* WHAT IS NEEDED *
Reproduce every entry exactly, without alteration.

Stored data entries
· · · ·

Estimates, from a fitted model

# ML-estimated atomic volume [Å³]; ML-estimated highest zone-centre phonon frequency [wavenumbers]; ML-estimated melting point [K]; ML-estimated formation enthalpy [eV/atom]; ML-estimated Debye temperature Θ_D [K]
KI₃O₈: 16.5 820 683 -0.63 210
CdAgSb: 23 140 831 -0.06 166
Al₆Si₃Ga: 18.1 380 832 -0.02 429
Zn₁₁Sn₁₈B₈: 19.5 520 697 0.02 261
Ba₂Nb₆Hf₂O₂₁: 13.8 920 1864 -3.2 423
SrNa2CrN3: 15.3 870 1249 -0.66 392
KBa₄Sb₃O₁₂: 15.1 780 1810 -2.5 395
KSnAsS₃: 27 380 779 -0.68 190
TiZn: 15.6 260 1397 -0.23 382
K₂MnFeC₆N₆: 16.4 1900 813 -0.17 322
BaTm6Si7O24: 12.9 1100 1973 -3.6 467
Li₂Mg₅O₁₄Si₄: 10.3 1000 1708 -3.1 733
RbMo₂VO₉: 15.8 1100 999 -2.2 283
Cs₂Ni₂H₁₈N₃F₁₅: 10.8 2600 521 -1.6 289
MgAlP: 19.3 380 1395 -0.55 439
Cr3H16C4Se4N4: 11.6 2700 636 -0.24 272
Na₂Sr₂Si₂O₇: 13.9 970 1510 -3.1 452
NaPC₃H₈NO₆: 9.3 3100 519 -1.1 359
EuC2S2O2: 17.7 1600 818 -1.4 235
ScSe₂H₅O₈: 11.4 2200 645 -1.4 330
Na₄Ge₃Pt₂O₁₂: 12.5 800 1252 -1.7 366
NiSb₂N₂O₃: 15.2 1000 972 -0.65 267
MnC6I0.94Br0.06N4O: 19.6 2400 668 0.11 208
AgInMo₂O₈: 13.0 910 1148 -1.7 299
Cs₄O₄S: 26 900 891 -1.8 154
Ca6Co3Ge6O5: 17.5 560 1408 -1.6 356
YCdF₆: 13.7 530 1018 -3.4 294
Al₂Pd₃S₂: 16.3 410 1178 -0.78 247
K4Ti5O12: 13.9 870 1493 -3.0 473
Au₁₀Ba₄In₃: 24 160 1158 -0.59 145
NaCrFe₅O₁₂F: 11.6 860 1314 -1.7 484
H₄AgZr₂S₂N₃: 13.6 2300 1015 -0.8 307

Neural-network predictions for known or invented materials.

With ML-r²SCAN+U, we obtain for ScHf2AcO6 in P1 an elastic constant C13 of 123 GPa.

Calculations on CuCrP2Se6 in P1 with ML-r²SCAN+rVV10 yield an elastic constant C13 of 8 GPa.

Calculations on La5ErMg4 in P4/mmm with ML-r2SCAN yield an elastic constant C13 of 29 GPa.

Calculations on CsVCaO4 in P21/c with ML-r²SCAN+rVV10 yield an elastic constant C13 of 28 GPa.

With ML-r2SCAN, we obtain for Mg21Ta15In7Mo3 in P-1 an elastic constant C13 of 47 GPa.

With ML-r2SCAN, we obtain for NbMn4P2 in P42/mnm an elastic constant C13 of 91 GPa.

Calculations on Ce4Pu3O12 in P-1 with ML-r²SCAN+U yield an elastic constant C13 of 101 GPa.

With ML-r2SCAN, we obtain for Sc2TiIr3 in Cmmm an elastic constant C13 of 163 GPa.

Calculations on Sc3Ru4In in R-3m with ML-r2SCAN yield an elastic constant C13 of 111 GPa.

Calculations on Dy2Al3Ge2 in C2/m with ML-r2SCAN yield an elastic constant C13 of 42 GPa.

Calculations on As4Ag3Sn in P3m1 with ML-r2SCAN yield an elastic constant C13 of 49 GPa.

With ML-r2SCAN, we obtain for Zr2CoNi9 in P4/mmm an elastic constant C13 of 153 GPa.

With ML-r²SCAN+rVV10, we obtain for C6H8MgClO3P in C2/c an elastic constant C13 of 15 GPa.

Calculations on CaLa2Ni4Ag2 in P6/mmm with ML-r2SCAN yield an elastic constant C13 of 53 GPa.

Calculations on ZrIn3Ga2Bi3W3O23 in P-1 with ML-r2SCAN yield an elastic constant C13 of 86 GPa.

Calculations on ZnFeGaO4 in Imma with ML-r²SCAN+U yield an elastic constant C13 of 151 GPa.

Calculations on Th3Sc3Zn2GaPt3 in R3m with ML-r2SCAN yield an elastic constant C13 of 73 GPa.

Calculations on La2ScIn2 in P4/mbm with ML-r2SCAN yield an elastic constant C13 of 43 GPa.

Calculations on P24H18CuNb2O8 in P-1 with ML-r²SCAN+rVV10 yield an elastic constant C13 of 11 GPa.

Calculations on TiV6Mg2 in C2/m with ML-r2SCAN yield an elastic constant C13 of 57 GPa.

Calculations on K4BaSc2Se14 in P63/mmc with ML-r²SCAN+rVV10 yield an elastic constant C13 of 15 GPa.

With ML-r2SCAN, we obtain for BaCaSc2Ag2Au in P-4m2 an elastic constant C13 of 35 GPa.

Calculations on Ga2CrSbO6 in P21/c with ML-r²SCAN+U yield an elastic constant C13 of 123 GPa.

Calculations on TiB in I41/amd with ML-r2SCAN yield an elastic constant C13 of 94 GPa.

· · · ·

* RESPONSE FOR THIS EXERCISE *
Estimates, from a fitted model

# ML-estimated atomic volume [Å³]; ML-estimated highest zone-centre phonon frequency [wavenumbers]; ML-estimated melting point [K]; ML-estimated formation enthalpy [eV/atom]; ML-estimated Debye temperature Θ_D [K]
KI₃O₈: 16.5 820 683 -0.63 210
CdAgSb: 23 140 831 -0.06 166
Al₆Si₃Ga: 18.1 380 832 -0.02 429
Zn₁₁Sn₁₈B₈: 19.5 520 697 0.02 261
Ba₂Nb₆Hf₂O₂₁: 13.8 920 1864 -3.2 423
SrNa2CrN3: 15.3 870 1249 -0.66 392
KBa₄Sb₃O₁₂: 15.1 780 1810 -2.5 395
KSnAsS₃: 27 380 779 -0.68 190
TiZn: 15.6 260 1397 -0.23 382
K₂MnFeC₆N₆: 16.4 1900 813 -0.17 322
BaTm6Si7O24: 12.9 1100 1973 -3.6 467
Li₂Mg₅O₁₄Si₄: 10.3 1000 1708 -3.1 733
RbMo₂VO₉: 15.8 1100 999 -2.2 283
Cs₂Ni₂H₁₈N₃F₁₅: 10.8 2600 521 -1.6 289
MgAlP: 19.3 380 1395 -0.55 439
Cr3H16C4Se4N4: 11.6 2700 636 -0.24 272
Na₂Sr₂Si₂O₇: 13.9 970 1510 -3.1 452
NaPC₃H₈NO₆: 9.3 3100 519 -1.1 359
EuC2S2O2: 17.7 1600 818 -1.4 235
ScSe₂H₅O₈: 11.4 2200 645 -1.4 330
Na₄Ge₃Pt₂O₁₂: 12.5 800 1252 -1.7 366
NiSb₂N₂O₃: 15.2 1000 972 -0.65 267
MnC6I0.94Br0.06N4O: 19.6 2400 668 0.11 208
AgInMo₂O₈: 13.0 910 1148 -1.7 299
Cs₄O₄S: 26 900 891 -1.8 154
Ca6Co3Ge6O5: 17.5 560 1408 -1.6 356
YCdF₆: 13.7 530 1018 -3.4 294
Al₂Pd₃S₂: 16.3 410 1178 -0.78 247
K4Ti5O12: 13.9 870 1493 -3.0 473
Au₁₀Ba₄In₃: 24 160 1158 -0.59 145
NaCrFe₅O₁₂F: 11.6 860 1314 -1.7 484
H₄AgZr₂S₂N₃: 13.6 2300 1015 -0.8 307

Neural-network predictions for known or invented materials.

With ML-r²SCAN+U, we obtain for ScHf2AcO6 in P1 an elastic constant C13 of 123 GPa.

Calculations on CuCrP2Se6 in P1 with ML-r²SCAN+rVV10 yield an elastic constant C13 of 8 GPa.

Calculations on La5ErMg4 in P4/mmm with ML-r2SCAN yield an elastic constant C13 of 29 GPa.

Calculations on CsVCaO4 in P21/c with ML-r²SCAN+rVV10 yield an elastic constant C13 of 28 GPa.

With ML-r2SCAN, we obtain for Mg21Ta15In7Mo3 in P-1 an elastic constant C13 of 47 GPa.

With ML-r2SCAN, we obtain for NbMn4P2 in P42/mnm an elastic constant C13 of 91 GPa.

Calculations on Ce4Pu3O12 in P-1 with ML-r²SCAN+U yield an elastic constant C13 of 101 GPa.

With ML-r2SCAN, we obtain for Sc2TiIr3 in Cmmm an elastic constant C13 of 163 GPa.

Calculations on Sc3Ru4In in R-3m with ML-r2SCAN yield an elastic constant C13 of 111 GPa.

Calculations on Dy2Al3Ge2 in C2/m with ML-r2SCAN yield an elastic constant C13 of 42 GPa.

Calculations on As4Ag3Sn in P3m1 with ML-r2SCAN yield an elastic constant C13 of 49 GPa.

With ML-r2SCAN, we obtain for Zr2CoNi9 in P4/mmm an elastic constant C13 of 153 GPa.

With ML-r²SCAN+rVV10, we obtain for C6H8MgClO3P in C2/c an elastic constant C13 of 15 GPa.

Calculations on CaLa2Ni4Ag2 in P6/mmm with ML-r2SCAN yield an elastic constant C13 of 53 GPa.

Calculations on ZrIn3Ga2Bi3W3O23 in P-1 with ML-r2SCAN yield an elastic constant C13 of 86 GPa.

Calculations on ZnFeGaO4 in Imma with ML-r²SCAN+U yield an elastic constant C13 of 151 GPa.

Calculations on Th3Sc3Zn2GaPt3 in R3m with ML-r2SCAN yield an elastic constant C13 of 73 GPa.

Calculations on La2ScIn2 in P4/mbm with ML-r2SCAN yield an elastic constant C13 of 43 GPa.

Calculations on P24H18CuNb2O8 in P-1 with ML-r²SCAN+rVV10 yield an elastic constant C13 of 11 GPa.

Calculations on TiV6Mg2 in C2/m with ML-r2SCAN yield an elastic constant C13 of 57 GPa.

Calculations on K4BaSc2Se14 in P63/mmc with ML-r²SCAN+rVV10 yield an elastic constant C13 of 15 GPa.

With ML-r2SCAN, we obtain for BaCaSc2Ag2Au in P-4m2 an elastic constant C13 of 35 GPa.

Calculations on Ga2CrSbO6 in P21/c with ML-r²SCAN+U yield an elastic constant C13 of 123 GPa.

Calculations on TiB in I41/amd with ML-r2SCAN yield an elastic constant C13 of 94 GPa.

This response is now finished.